YOUR OBJECTIVE: Retype every line below precisely as it appears.

SUPPLIED MATERIAL:
Simulation summary

InScO$_3$ (R3c, #161) (-1% (10-10) biaxial strain) was studied in MACE-MPA-0 (machine-learned potential), where its E(ε) − E(0) equals 2.026 meV atom⁻¹ and its ⟨σ$_∥$⟩ (tension positive) equals -2.587 GPa.

TiMoTe$_4$ (P4/mmm, #123) (-0.75% (001) biaxial strain) was studied in SevenNet-0 (machine-learned potential), where its E(ε) − E(0) equals 1.316 meV atom⁻¹ and its ⟨σ$_∥$⟩ (tension positive) equals -1.108 GPa.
Crystal	Symmetry	System	Functional	Remark	Vertical emission energy if radiative (electron capture at charge +2) [eV]	Vertical photoionization energy (electron release from charge +1) [eV]
monoclinic HfO2	P21/c	N on O's site, on the O site with 3 Hf neighbours at a mean 2.08 Å, net spin 1 μB at charge +2 and 0 μB at charge +1, in a metastable form at charge +1	HISS	it has rearranged away from the named sites; one charge is never the lowest (negative U); such values missed their lab check	2.47	5.63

Simulation summary

Formula; Space group; System; Method; Remark; Substitution energy [eV]
Mg2HfSnO6; R3; V substituting for Hf, 1 in 4; PBEsol; -; 3.9
Ca₂Ag₄ZnGa₃; C222; gallium-site indium (In_{Ga}) (4-fold site), 1/9 substitution; PBEsol; -; 0.1
YRuPdSi₂; I-4m2; silicon-site lead (Pb_{Si}), 1/10 substitution; SCAN+rVV10; doubtful: it includes the strain energy of another functional's geometry; 2.5
VSbO₅; C2/c; antimony-site bismuth (Bi_{Sb}), 1/4 substitution; HSE06; doubtful: it includes the strain energy of another functional's geometry; 2.7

RESPONSE BELOW:
Simulation summary

InScO$_3$ (R3c, #161) (-1% (10-10) biaxial strain) was studied in MACE-MPA-0 (machine-learned potential), where its E(ε) − E(0) equals 2.026 meV atom⁻¹ and its ⟨σ$_∥$⟩ (tension positive) equals -2.587 GPa.

TiMoTe$_4$ (P4/mmm, #123) (-0.75% (001) biaxial strain) was studied in SevenNet-0 (machine-learned potential), where its E(ε) − E(0) equals 1.316 meV atom⁻¹ and its ⟨σ$_∥$⟩ (tension positive) equals -1.108 GPa.
Crystal	Symmetry	System	Functional	Remark	Vertical emission energy if radiative (electron capture at charge +2) [eV]	Vertical photoionization energy (electron release from charge +1) [eV]
monoclinic HfO2	P21/c	N on O's site, on the O site with 3 Hf neighbours at a mean 2.08 Å, net spin 1 μB at charge +2 and 0 μB at charge +1, in a metastable form at charge +1	HISS	it has rearranged away from the named sites; one charge is never the lowest (negative U); such values missed their lab check	2.47	5.63

Simulation summary

Formula; Space group; System; Method; Remark; Substitution energy [eV]
Mg2HfSnO6; R3; V substituting for Hf, 1 in 4; PBEsol; -; 3.9
Ca₂Ag₄ZnGa₃; C222; gallium-site indium (In_{Ga}) (4-fold site), 1/9 substitution; PBEsol; -; 0.1
YRuPdSi₂; I-4m2; silicon-site lead (Pb_{Si}), 1/10 substitution; SCAN+rVV10; doubtful: it includes the strain energy of another functional's geometry; 2.5
VSbO₅; C2/c; antimony-site bismuth (Bi_{Sb}), 1/4 substitution; HSE06; doubtful: it includes the strain energy of another functional's geometry; 2.7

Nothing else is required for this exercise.